__Brief__.
In the entries below, find the line with "term) is 40." and print exactly every line from there up to and including the line with "Drude term) 8.1", with no other lines.

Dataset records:
────

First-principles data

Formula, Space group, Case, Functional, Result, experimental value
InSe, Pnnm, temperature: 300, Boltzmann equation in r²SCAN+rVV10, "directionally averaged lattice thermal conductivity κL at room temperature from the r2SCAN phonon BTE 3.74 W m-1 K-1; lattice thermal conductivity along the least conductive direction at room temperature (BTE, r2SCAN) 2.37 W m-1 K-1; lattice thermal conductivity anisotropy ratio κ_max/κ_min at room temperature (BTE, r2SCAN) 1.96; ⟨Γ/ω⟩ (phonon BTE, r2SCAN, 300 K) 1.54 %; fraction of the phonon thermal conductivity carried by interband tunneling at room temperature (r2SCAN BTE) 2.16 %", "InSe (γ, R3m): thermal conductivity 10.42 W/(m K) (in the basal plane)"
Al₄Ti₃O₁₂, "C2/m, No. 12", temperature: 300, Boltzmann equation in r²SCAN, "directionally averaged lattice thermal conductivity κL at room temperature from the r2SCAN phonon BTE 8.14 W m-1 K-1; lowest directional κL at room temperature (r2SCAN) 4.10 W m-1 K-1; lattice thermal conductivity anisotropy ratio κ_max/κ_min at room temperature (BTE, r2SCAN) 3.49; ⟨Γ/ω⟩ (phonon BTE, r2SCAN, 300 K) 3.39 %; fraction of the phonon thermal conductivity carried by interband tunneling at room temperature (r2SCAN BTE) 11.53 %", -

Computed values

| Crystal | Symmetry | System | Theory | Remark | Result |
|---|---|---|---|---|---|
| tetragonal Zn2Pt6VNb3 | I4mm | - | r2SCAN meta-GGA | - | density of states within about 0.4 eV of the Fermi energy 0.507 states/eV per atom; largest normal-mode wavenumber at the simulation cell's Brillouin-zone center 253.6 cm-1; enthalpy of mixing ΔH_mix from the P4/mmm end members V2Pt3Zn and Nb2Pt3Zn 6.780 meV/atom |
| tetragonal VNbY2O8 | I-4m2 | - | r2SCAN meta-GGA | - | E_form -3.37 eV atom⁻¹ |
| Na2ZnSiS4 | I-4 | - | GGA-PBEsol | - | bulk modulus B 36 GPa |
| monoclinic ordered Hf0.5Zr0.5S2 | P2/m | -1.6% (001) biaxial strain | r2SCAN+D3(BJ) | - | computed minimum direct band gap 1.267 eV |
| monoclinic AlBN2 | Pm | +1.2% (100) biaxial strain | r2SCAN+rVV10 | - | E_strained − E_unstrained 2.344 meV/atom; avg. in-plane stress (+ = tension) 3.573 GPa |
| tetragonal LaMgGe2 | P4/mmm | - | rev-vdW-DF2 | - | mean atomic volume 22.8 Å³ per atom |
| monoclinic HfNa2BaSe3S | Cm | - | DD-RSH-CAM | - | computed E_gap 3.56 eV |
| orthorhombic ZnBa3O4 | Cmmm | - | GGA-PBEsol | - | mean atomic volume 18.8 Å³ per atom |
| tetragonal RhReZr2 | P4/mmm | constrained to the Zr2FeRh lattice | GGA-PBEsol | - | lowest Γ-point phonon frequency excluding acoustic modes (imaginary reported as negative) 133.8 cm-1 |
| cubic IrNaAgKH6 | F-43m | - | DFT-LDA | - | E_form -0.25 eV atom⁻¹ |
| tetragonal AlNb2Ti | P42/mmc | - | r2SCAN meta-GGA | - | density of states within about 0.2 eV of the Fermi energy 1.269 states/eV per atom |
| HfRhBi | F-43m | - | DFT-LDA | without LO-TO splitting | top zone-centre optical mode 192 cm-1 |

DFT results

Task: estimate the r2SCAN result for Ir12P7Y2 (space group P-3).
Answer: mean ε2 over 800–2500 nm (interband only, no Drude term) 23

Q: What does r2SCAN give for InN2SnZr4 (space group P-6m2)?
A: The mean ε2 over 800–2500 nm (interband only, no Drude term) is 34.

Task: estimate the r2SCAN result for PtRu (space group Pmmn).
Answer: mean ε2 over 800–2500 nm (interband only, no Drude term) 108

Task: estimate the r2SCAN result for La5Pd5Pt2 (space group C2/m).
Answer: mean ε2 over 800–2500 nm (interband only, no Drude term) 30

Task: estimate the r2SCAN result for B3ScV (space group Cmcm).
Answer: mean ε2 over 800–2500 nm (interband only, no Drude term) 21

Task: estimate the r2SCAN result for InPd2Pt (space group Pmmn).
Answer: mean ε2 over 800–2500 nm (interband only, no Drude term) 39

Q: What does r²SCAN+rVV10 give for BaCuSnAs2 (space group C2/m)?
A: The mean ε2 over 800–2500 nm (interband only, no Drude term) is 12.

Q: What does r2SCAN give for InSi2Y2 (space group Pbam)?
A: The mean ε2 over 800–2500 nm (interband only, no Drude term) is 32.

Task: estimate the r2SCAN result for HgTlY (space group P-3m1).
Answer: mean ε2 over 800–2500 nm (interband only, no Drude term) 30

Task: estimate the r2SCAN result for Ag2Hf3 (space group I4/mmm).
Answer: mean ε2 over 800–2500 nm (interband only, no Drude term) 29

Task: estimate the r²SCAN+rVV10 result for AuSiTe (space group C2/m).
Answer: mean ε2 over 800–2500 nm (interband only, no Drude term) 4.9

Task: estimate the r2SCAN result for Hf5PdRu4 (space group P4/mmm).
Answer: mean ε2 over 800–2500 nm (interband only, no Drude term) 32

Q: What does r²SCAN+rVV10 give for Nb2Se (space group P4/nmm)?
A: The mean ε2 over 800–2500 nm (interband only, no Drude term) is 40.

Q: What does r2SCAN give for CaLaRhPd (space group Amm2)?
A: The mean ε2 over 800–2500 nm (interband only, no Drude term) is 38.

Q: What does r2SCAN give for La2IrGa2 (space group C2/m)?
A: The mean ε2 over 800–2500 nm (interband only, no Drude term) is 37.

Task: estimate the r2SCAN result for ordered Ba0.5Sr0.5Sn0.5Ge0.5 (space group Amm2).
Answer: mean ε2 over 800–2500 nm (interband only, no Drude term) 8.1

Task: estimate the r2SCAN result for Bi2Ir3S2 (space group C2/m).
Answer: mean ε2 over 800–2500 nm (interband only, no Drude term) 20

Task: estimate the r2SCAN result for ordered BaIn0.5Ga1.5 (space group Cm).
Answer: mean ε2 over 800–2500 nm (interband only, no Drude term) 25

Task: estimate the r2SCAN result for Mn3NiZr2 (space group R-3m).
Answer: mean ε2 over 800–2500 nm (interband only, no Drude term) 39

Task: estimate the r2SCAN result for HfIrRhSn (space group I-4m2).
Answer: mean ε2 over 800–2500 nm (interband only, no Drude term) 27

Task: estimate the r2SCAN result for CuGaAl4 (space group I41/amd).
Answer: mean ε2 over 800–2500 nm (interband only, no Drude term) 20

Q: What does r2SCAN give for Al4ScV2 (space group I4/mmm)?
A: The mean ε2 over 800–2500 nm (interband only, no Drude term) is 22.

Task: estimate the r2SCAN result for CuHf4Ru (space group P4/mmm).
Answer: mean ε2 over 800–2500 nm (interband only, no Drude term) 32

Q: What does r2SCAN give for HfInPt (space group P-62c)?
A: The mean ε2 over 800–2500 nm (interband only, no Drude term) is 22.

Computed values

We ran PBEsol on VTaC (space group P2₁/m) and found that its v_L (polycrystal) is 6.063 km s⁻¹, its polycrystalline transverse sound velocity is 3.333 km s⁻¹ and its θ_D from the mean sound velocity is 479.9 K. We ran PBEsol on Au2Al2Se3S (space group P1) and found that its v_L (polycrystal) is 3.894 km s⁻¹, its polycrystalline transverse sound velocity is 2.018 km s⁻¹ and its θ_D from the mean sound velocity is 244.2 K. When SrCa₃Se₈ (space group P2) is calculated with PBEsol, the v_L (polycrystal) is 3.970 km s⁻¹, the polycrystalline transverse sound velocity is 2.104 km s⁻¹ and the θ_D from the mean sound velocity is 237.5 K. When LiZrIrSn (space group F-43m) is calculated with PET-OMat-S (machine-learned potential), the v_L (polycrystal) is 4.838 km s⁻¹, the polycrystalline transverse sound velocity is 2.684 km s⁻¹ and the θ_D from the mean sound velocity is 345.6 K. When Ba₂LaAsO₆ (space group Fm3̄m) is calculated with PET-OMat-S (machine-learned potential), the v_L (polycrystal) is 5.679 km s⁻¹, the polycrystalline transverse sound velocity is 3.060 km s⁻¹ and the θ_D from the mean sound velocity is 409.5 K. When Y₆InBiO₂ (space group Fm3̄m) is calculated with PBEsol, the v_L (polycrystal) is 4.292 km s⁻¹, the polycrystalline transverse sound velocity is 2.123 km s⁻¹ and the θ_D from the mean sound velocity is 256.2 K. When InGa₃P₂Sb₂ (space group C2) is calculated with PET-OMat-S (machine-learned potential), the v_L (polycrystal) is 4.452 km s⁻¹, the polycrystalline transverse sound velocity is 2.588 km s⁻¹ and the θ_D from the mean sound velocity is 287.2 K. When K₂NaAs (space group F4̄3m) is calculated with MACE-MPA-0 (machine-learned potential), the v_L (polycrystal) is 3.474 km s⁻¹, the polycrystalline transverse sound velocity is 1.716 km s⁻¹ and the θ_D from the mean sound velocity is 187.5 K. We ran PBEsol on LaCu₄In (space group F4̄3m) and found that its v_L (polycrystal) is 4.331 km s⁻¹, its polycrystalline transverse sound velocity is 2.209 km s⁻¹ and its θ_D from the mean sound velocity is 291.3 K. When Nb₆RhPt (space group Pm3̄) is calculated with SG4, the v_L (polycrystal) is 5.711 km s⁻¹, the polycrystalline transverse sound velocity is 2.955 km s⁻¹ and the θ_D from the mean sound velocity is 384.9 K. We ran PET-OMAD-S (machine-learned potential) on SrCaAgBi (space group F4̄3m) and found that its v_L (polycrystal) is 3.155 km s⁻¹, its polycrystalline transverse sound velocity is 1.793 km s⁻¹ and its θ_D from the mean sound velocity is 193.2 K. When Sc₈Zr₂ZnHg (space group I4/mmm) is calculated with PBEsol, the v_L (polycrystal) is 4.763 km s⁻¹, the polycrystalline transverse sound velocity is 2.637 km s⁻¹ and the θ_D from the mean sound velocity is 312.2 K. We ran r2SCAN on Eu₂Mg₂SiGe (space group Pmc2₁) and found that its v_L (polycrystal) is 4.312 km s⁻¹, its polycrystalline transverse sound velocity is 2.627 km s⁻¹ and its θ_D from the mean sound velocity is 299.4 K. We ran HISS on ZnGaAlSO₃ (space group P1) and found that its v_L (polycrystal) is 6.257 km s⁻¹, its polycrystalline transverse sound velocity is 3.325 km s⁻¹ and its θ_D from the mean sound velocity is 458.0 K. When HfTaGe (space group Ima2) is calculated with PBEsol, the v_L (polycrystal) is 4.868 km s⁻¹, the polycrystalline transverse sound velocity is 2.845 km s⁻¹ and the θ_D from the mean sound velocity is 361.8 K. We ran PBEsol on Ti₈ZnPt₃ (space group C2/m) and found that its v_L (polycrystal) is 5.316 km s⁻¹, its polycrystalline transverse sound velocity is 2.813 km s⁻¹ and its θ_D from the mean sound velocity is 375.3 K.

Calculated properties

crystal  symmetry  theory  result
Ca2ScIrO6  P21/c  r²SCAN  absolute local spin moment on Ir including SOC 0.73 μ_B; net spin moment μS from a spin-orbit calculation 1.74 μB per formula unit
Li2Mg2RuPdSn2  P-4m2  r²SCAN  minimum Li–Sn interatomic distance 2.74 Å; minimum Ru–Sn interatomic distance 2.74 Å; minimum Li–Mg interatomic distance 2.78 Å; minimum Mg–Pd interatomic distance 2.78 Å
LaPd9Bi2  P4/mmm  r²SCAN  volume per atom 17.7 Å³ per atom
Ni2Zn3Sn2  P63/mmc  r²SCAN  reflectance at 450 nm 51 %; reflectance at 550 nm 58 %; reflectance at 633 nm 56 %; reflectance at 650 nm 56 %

────

__Completed exercise__.
A: The mean ε2 over 800–2500 nm (interband only, no Drude term) is 40.

Q: What does r2SCAN give for CaLaRhPd (space group Amm2)?
A: The mean ε2 over 800–2500 nm (interband only, no Drude term) is 38.

Q: What does r2SCAN give for La2IrGa2 (space group C2/m)?
A: The mean ε2 over 800–2500 nm (interband only, no Drude term) is 37.

Task: estimate the r2SCAN result for ordered Ba0.5Sr0.5Sn0.5Ge0.5 (space group Amm2).
Answer: mean ε2 over 800–2500 nm (interband only, no Drude term) 8.1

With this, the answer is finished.